▶ _WHAT YOU SHOULD DO_: The whole listing must be printed again without any alteration.

▶ _RECORDS PROVIDED_:
────

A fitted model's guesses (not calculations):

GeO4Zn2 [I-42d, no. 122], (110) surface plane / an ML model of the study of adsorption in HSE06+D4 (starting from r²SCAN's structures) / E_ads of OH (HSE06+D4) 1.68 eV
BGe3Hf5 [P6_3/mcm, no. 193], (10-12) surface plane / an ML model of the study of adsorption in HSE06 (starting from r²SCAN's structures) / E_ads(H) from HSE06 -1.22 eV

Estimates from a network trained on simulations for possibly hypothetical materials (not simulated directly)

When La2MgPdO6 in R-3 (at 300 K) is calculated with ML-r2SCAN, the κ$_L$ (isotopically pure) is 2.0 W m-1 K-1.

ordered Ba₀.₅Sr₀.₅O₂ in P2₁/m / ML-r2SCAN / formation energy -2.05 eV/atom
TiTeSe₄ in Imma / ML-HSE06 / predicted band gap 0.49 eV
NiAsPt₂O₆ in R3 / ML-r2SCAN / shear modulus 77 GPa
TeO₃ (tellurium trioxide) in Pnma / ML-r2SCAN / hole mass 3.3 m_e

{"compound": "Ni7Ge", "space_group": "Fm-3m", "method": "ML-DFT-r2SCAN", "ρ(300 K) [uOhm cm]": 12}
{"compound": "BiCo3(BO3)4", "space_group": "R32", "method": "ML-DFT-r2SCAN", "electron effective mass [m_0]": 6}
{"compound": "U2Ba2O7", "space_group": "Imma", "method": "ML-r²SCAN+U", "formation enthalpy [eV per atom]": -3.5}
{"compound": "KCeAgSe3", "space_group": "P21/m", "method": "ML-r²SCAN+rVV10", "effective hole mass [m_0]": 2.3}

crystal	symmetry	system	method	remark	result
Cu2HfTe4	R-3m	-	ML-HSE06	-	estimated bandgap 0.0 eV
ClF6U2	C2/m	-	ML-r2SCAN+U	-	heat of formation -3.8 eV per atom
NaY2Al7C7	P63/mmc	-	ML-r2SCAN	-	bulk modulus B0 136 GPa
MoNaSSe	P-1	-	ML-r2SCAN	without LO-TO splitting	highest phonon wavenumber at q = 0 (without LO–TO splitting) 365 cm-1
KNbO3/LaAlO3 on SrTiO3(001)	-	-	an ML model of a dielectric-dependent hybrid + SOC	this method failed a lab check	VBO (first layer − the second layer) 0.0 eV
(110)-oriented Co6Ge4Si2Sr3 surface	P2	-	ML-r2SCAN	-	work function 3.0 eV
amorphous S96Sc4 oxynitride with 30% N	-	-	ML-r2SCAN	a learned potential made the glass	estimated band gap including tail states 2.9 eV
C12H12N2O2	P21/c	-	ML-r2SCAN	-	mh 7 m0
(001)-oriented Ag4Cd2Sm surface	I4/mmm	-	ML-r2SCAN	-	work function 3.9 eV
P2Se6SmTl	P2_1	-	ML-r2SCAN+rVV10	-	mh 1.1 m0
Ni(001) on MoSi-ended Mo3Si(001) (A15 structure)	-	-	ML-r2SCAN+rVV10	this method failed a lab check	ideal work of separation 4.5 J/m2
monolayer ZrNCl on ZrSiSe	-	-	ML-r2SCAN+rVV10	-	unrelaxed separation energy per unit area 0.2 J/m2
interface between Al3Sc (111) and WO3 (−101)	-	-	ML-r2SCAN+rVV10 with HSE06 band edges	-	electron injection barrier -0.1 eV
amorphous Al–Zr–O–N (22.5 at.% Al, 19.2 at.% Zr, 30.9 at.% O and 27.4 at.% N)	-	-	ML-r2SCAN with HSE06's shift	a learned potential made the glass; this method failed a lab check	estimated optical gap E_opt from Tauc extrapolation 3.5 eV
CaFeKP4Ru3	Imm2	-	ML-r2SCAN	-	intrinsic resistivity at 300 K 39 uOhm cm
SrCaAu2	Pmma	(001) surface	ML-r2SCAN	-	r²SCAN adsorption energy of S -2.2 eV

────

▶ _WRITTEN ANSWER_:
A fitted model's guesses (not calculations):

GeO4Zn2 [I-42d, no. 122], (110) surface plane / an ML model of the study of adsorption in HSE06+D4 (starting from r²SCAN's structures) / E_ads of OH (HSE06+D4) 1.68 eV
BGe3Hf5 [P6_3/mcm, no. 193], (10-12) surface plane / an ML model of the study of adsorption in HSE06 (starting from r²SCAN's structures) / E_ads(H) from HSE06 -1.22 eV

Estimates from a network trained on simulations for possibly hypothetical materials (not simulated directly)

When La2MgPdO6 in R-3 (at 300 K) is calculated with ML-r2SCAN, the κ$_L$ (isotopically pure) is 2.0 W m-1 K-1.

ordered Ba₀.₅Sr₀.₅O₂ in P2₁/m / ML-r2SCAN / formation energy -2.05 eV/atom
TiTeSe₄ in Imma / ML-HSE06 / predicted band gap 0.49 eV
NiAsPt₂O₆ in R3 / ML-r2SCAN / shear modulus 77 GPa
TeO₃ (tellurium trioxide) in Pnma / ML-r2SCAN / hole mass 3.3 m_e

{"compound": "Ni7Ge", "space_group": "Fm-3m", "method": "ML-DFT-r2SCAN", "ρ(300 K) [uOhm cm]": 12}
{"compound": "BiCo3(BO3)4", "space_group": "R32", "method": "ML-DFT-r2SCAN", "electron effective mass [m_0]": 6}
{"compound": "U2Ba2O7", "space_group": "Imma", "method": "ML-r²SCAN+U", "formation enthalpy [eV per atom]": -3.5}
{"compound": "KCeAgSe3", "space_group": "P21/m", "method": "ML-r²SCAN+rVV10", "effective hole mass [m_0]": 2.3}

crystal	symmetry	system	method	remark	result
Cu2HfTe4	R-3m	-	ML-HSE06	-	estimated bandgap 0.0 eV
ClF6U2	C2/m	-	ML-r2SCAN+U	-	heat of formation -3.8 eV per atom
NaY2Al7C7	P63/mmc	-	ML-r2SCAN	-	bulk modulus B0 136 GPa
MoNaSSe	P-1	-	ML-r2SCAN	without LO-TO splitting	highest phonon wavenumber at q = 0 (without LO–TO splitting) 365 cm-1
KNbO3/LaAlO3 on SrTiO3(001)	-	-	an ML model of a dielectric-dependent hybrid + SOC	this method failed a lab check	VBO (first layer − the second layer) 0.0 eV
(110)-oriented Co6Ge4Si2Sr3 surface	P2	-	ML-r2SCAN	-	work function 3.0 eV
amorphous S96Sc4 oxynitride with 30% N	-	-	ML-r2SCAN	a learned potential made the glass	estimated band gap including tail states 2.9 eV
C12H12N2O2	P21/c	-	ML-r2SCAN	-	mh 7 m0
(001)-oriented Ag4Cd2Sm surface	I4/mmm	-	ML-r2SCAN	-	work function 3.9 eV
P2Se6SmTl	P2_1	-	ML-r2SCAN+rVV10	-	mh 1.1 m0
Ni(001) on MoSi-ended Mo3Si(001) (A15 structure)	-	-	ML-r2SCAN+rVV10	this method failed a lab check	ideal work of separation 4.5 J/m2
monolayer ZrNCl on ZrSiSe	-	-	ML-r2SCAN+rVV10	-	unrelaxed separation energy per unit area 0.2 J/m2
interface between Al3Sc (111) and WO3 (−101)	-	-	ML-r2SCAN+rVV10 with HSE06 band edges	-	electron injection barrier -0.1 eV
amorphous Al–Zr–O–N (22.5 at.% Al, 19.2 at.% Zr, 30.9 at.% O and 27.4 at.% N)	-	-	ML-r2SCAN with HSE06's shift	a learned potential made the glass; this method failed a lab check	estimated optical gap E_opt from Tauc extrapolation 3.5 eV
CaFeKP4Ru3	Imm2	-	ML-r2SCAN	-	intrinsic resistivity at 300 K 39 uOhm cm
SrCaAu2	Pmma	(001) surface	ML-r2SCAN	-	r²SCAN adsorption energy of S -2.2 eV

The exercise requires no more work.